> REQUIREMENT
Output the records that follow, keeping every line exactly as it is.

PROVIDED DATA START

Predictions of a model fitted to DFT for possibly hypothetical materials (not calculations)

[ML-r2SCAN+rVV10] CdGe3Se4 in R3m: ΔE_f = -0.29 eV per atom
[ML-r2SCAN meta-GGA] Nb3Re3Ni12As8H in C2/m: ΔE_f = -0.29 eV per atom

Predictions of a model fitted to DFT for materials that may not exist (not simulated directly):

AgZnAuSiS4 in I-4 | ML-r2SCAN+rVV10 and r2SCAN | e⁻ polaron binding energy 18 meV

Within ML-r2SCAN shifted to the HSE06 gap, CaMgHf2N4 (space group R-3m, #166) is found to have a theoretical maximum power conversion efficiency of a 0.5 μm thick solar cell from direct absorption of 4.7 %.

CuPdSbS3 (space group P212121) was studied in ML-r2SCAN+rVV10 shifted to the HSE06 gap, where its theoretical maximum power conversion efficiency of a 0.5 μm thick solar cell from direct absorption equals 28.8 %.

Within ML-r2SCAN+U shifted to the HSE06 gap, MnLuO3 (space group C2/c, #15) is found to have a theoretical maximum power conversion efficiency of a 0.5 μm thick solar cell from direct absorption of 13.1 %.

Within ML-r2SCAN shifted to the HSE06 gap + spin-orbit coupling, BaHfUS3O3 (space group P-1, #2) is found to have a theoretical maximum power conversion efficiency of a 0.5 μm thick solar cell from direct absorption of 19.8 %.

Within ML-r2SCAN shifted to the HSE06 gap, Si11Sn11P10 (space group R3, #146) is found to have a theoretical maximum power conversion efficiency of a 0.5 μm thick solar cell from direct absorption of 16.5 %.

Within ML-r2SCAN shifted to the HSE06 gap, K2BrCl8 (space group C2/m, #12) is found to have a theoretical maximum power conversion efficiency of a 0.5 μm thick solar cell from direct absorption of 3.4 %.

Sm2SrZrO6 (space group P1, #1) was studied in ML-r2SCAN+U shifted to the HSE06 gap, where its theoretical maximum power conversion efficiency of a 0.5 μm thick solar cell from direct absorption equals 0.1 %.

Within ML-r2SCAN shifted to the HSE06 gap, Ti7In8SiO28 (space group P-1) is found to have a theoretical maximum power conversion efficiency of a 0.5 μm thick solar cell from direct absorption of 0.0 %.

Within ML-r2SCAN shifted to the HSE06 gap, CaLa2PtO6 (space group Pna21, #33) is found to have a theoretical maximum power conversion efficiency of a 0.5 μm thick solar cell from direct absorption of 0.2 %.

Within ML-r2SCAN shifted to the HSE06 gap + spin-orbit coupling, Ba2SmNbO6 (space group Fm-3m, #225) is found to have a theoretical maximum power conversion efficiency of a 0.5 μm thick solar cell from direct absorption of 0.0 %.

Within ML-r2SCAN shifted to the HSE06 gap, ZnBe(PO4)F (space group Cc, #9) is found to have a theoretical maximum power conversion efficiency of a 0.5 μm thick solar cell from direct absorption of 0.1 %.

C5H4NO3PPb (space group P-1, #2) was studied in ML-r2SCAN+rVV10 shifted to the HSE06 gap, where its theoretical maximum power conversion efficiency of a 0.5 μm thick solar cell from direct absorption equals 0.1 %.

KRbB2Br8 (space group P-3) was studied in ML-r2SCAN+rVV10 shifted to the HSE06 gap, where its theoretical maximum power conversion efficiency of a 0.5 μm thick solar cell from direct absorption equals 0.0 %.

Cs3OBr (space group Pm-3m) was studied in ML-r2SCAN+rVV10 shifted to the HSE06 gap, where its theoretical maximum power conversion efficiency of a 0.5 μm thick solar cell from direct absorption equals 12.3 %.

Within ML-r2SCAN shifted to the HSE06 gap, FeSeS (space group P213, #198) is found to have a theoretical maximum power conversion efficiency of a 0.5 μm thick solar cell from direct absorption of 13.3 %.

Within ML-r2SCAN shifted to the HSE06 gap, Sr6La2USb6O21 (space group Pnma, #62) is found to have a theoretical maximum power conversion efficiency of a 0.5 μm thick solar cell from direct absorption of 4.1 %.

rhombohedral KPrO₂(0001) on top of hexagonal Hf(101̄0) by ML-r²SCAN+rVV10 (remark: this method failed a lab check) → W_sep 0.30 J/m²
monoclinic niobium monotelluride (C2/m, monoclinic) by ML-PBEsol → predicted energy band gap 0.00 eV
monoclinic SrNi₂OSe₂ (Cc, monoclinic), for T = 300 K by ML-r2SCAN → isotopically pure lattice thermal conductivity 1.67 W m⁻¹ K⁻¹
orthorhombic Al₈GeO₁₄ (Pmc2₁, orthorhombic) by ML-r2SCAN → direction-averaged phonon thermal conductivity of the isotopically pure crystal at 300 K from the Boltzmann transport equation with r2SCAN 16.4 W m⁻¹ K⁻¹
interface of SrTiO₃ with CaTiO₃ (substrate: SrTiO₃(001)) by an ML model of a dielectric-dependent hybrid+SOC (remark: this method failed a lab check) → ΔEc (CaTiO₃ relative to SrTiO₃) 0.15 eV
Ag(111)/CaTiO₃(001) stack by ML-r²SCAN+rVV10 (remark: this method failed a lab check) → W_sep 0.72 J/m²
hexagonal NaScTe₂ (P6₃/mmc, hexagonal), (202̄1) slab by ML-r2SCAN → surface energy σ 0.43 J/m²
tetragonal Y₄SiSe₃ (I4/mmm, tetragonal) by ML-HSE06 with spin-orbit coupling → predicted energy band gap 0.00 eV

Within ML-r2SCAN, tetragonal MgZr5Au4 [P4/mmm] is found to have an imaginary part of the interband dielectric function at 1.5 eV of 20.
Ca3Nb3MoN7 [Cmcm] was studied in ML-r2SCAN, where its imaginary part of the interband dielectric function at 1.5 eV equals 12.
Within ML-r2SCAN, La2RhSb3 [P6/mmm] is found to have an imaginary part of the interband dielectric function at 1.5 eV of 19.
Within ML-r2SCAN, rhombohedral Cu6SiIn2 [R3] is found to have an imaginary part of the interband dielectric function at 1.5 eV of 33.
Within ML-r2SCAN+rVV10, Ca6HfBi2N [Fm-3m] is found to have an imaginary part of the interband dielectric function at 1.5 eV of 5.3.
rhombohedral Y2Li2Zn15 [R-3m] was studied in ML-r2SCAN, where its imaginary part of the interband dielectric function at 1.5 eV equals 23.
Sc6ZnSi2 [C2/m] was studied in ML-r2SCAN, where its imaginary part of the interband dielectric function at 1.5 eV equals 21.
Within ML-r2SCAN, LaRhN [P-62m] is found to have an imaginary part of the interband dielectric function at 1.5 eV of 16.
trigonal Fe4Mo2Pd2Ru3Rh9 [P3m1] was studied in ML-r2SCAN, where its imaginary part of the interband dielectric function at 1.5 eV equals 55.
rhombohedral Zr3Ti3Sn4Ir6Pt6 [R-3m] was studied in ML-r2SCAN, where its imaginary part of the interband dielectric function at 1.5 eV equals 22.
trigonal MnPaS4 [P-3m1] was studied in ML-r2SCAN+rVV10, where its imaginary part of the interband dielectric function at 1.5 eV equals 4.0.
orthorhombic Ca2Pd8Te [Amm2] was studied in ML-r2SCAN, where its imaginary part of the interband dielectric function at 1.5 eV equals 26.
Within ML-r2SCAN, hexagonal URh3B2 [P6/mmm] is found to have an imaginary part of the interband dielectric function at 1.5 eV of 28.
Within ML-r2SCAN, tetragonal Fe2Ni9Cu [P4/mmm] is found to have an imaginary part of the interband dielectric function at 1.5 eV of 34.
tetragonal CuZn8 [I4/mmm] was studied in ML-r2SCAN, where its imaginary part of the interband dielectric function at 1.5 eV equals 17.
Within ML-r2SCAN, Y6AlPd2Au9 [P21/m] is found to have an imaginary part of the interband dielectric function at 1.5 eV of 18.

PROVIDED DATA END

> TASK SOLUTION
Predictions of a model fitted to DFT for possibly hypothetical materials (not calculations)

[ML-r2SCAN+rVV10] CdGe3Se4 in R3m: ΔE_f = -0.29 eV per atom
[ML-r2SCAN meta-GGA] Nb3Re3Ni12As8H in C2/m: ΔE_f = -0.29 eV per atom

Predictions of a model fitted to DFT for materials that may not exist (not simulated directly):

AgZnAuSiS4 in I-4 | ML-r2SCAN+rVV10 and r2SCAN | e⁻ polaron binding energy 18 meV

Within ML-r2SCAN shifted to the HSE06 gap, CaMgHf2N4 (space group R-3m, #166) is found to have a theoretical maximum power conversion efficiency of a 0.5 μm thick solar cell from direct absorption of 4.7 %.

CuPdSbS3 (space group P212121) was studied in ML-r2SCAN+rVV10 shifted to the HSE06 gap, where its theoretical maximum power conversion efficiency of a 0.5 μm thick solar cell from direct absorption equals 28.8 %.

Within ML-r2SCAN+U shifted to the HSE06 gap, MnLuO3 (space group C2/c, #15) is found to have a theoretical maximum power conversion efficiency of a 0.5 μm thick solar cell from direct absorption of 13.1 %.

Within ML-r2SCAN shifted to the HSE06 gap + spin-orbit coupling, BaHfUS3O3 (space group P-1, #2) is found to have a theoretical maximum power conversion efficiency of a 0.5 μm thick solar cell from direct absorption of 19.8 %.

Within ML-r2SCAN shifted to the HSE06 gap, Si11Sn11P10 (space group R3, #146) is found to have a theoretical maximum power conversion efficiency of a 0.5 μm thick solar cell from direct absorption of 16.5 %.

Within ML-r2SCAN shifted to the HSE06 gap, K2BrCl8 (space group C2/m, #12) is found to have a theoretical maximum power conversion efficiency of a 0.5 μm thick solar cell from direct absorption of 3.4 %.

Sm2SrZrO6 (space group P1, #1) was studied in ML-r2SCAN+U shifted to the HSE06 gap, where its theoretical maximum power conversion efficiency of a 0.5 μm thick solar cell from direct absorption equals 0.1 %.

Within ML-r2SCAN shifted to the HSE06 gap, Ti7In8SiO28 (space group P-1) is found to have a theoretical maximum power conversion efficiency of a 0.5 μm thick solar cell from direct absorption of 0.0 %.

Within ML-r2SCAN shifted to the HSE06 gap, CaLa2PtO6 (space group Pna21, #33) is found to have a theoretical maximum power conversion efficiency of a 0.5 μm thick solar cell from direct absorption of 0.2 %.

Within ML-r2SCAN shifted to the HSE06 gap + spin-orbit coupling, Ba2SmNbO6 (space group Fm-3m, #225) is found to have a theoretical maximum power conversion efficiency of a 0.5 μm thick solar cell from direct absorption of 0.0 %.

Within ML-r2SCAN shifted to the HSE06 gap, ZnBe(PO4)F (space group Cc, #9) is found to have a theoretical maximum power conversion efficiency of a 0.5 μm thick solar cell from direct absorption of 0.1 %.

C5H4NO3PPb (space group P-1, #2) was studied in ML-r2SCAN+rVV10 shifted to the HSE06 gap, where its theoretical maximum power conversion efficiency of a 0.5 μm thick solar cell from direct absorption equals 0.1 %.

KRbB2Br8 (space group P-3) was studied in ML-r2SCAN+rVV10 shifted to the HSE06 gap, where its theoretical maximum power conversion efficiency of a 0.5 μm thick solar cell from direct absorption equals 0.0 %.

Cs3OBr (space group Pm-3m) was studied in ML-r2SCAN+rVV10 shifted to the HSE06 gap, where its theoretical maximum power conversion efficiency of a 0.5 μm thick solar cell from direct absorption equals 12.3 %.

Within ML-r2SCAN shifted to the HSE06 gap, FeSeS (space group P213, #198) is found to have a theoretical maximum power conversion efficiency of a 0.5 μm thick solar cell from direct absorption of 13.3 %.

Within ML-r2SCAN shifted to the HSE06 gap, Sr6La2USb6O21 (space group Pnma, #62) is found to have a theoretical maximum power conversion efficiency of a 0.5 μm thick solar cell from direct absorption of 4.1 %.

rhombohedral KPrO₂(0001) on top of hexagonal Hf(101̄0) by ML-r²SCAN+rVV10 (remark: this method failed a lab check) → W_sep 0.30 J/m²
monoclinic niobium monotelluride (C2/m, monoclinic) by ML-PBEsol → predicted energy band gap 0.00 eV
monoclinic SrNi₂OSe₂ (Cc, monoclinic), for T = 300 K by ML-r2SCAN → isotopically pure lattice thermal conductivity 1.67 W m⁻¹ K⁻¹
orthorhombic Al₈GeO₁₄ (Pmc2₁, orthorhombic) by ML-r2SCAN → direction-averaged phonon thermal conductivity of the isotopically pure crystal at 300 K from the Boltzmann transport equation with r2SCAN 16.4 W m⁻¹ K⁻¹
interface of SrTiO₃ with CaTiO₃ (substrate: SrTiO₃(001)) by an ML model of a dielectric-dependent hybrid+SOC (remark: this method failed a lab check) → ΔEc (CaTiO₃ relative to SrTiO₃) 0.15 eV
Ag(111)/CaTiO₃(001) stack by ML-r²SCAN+rVV10 (remark: this method failed a lab check) → W_sep 0.72 J/m²
hexagonal NaScTe₂ (P6₃/mmc, hexagonal), (202̄1) slab by ML-r2SCAN → surface energy σ 0.43 J/m²
tetragonal Y₄SiSe₃ (I4/mmm, tetragonal) by ML-HSE06 with spin-orbit coupling → predicted energy band gap 0.00 eV

Within ML-r2SCAN, tetragonal MgZr5Au4 [P4/mmm] is found to have an imaginary part of the interband dielectric function at 1.5 eV of 20.
Ca3Nb3MoN7 [Cmcm] was studied in ML-r2SCAN, where its imaginary part of the interband dielectric function at 1.5 eV equals 12.
Within ML-r2SCAN, La2RhSb3 [P6/mmm] is found to have an imaginary part of the interband dielectric function at 1.5 eV of 19.
Within ML-r2SCAN, rhombohedral Cu6SiIn2 [R3] is found to have an imaginary part of the interband dielectric function at 1.5 eV of 33.
Within ML-r2SCAN+rVV10, Ca6HfBi2N [Fm-3m] is found to have an imaginary part of the interband dielectric function at 1.5 eV of 5.3.
rhombohedral Y2Li2Zn15 [R-3m] was studied in ML-r2SCAN, where its imaginary part of the interband dielectric function at 1.5 eV equals 23.
Sc6ZnSi2 [C2/m] was studied in ML-r2SCAN, where its imaginary part of the interband dielectric function at 1.5 eV equals 21.
Within ML-r2SCAN, LaRhN [P-62m] is found to have an imaginary part of the interband dielectric function at 1.5 eV of 16.
trigonal Fe4Mo2Pd2Ru3Rh9 [P3m1] was studied in ML-r2SCAN, where its imaginary part of the interband dielectric function at 1.5 eV equals 55.
rhombohedral Zr3Ti3Sn4Ir6Pt6 [R-3m] was studied in ML-r2SCAN, where its imaginary part of the interband dielectric function at 1.5 eV equals 22.
trigonal MnPaS4 [P-3m1] was studied in ML-r2SCAN+rVV10, where its imaginary part of the interband dielectric function at 1.5 eV equals 4.0.
orthorhombic Ca2Pd8Te [Amm2] was studied in ML-r2SCAN, where its imaginary part of the interband dielectric function at 1.5 eV equals 26.
Within ML-r2SCAN, hexagonal URh3B2 [P6/mmm] is found to have an imaginary part of the interband dielectric function at 1.5 eV of 28.
Within ML-r2SCAN, tetragonal Fe2Ni9Cu [P4/mmm] is found to have an imaginary part of the interband dielectric function at 1.5 eV of 34.
tetragonal CuZn8 [I4/mmm] was studied in ML-r2SCAN, where its imaginary part of the interband dielectric function at 1.5 eV equals 17.
Within ML-r2SCAN, Y6AlPd2Au9 [P21/m] is found to have an imaginary part of the interband dielectric function at 1.5 eV of 18.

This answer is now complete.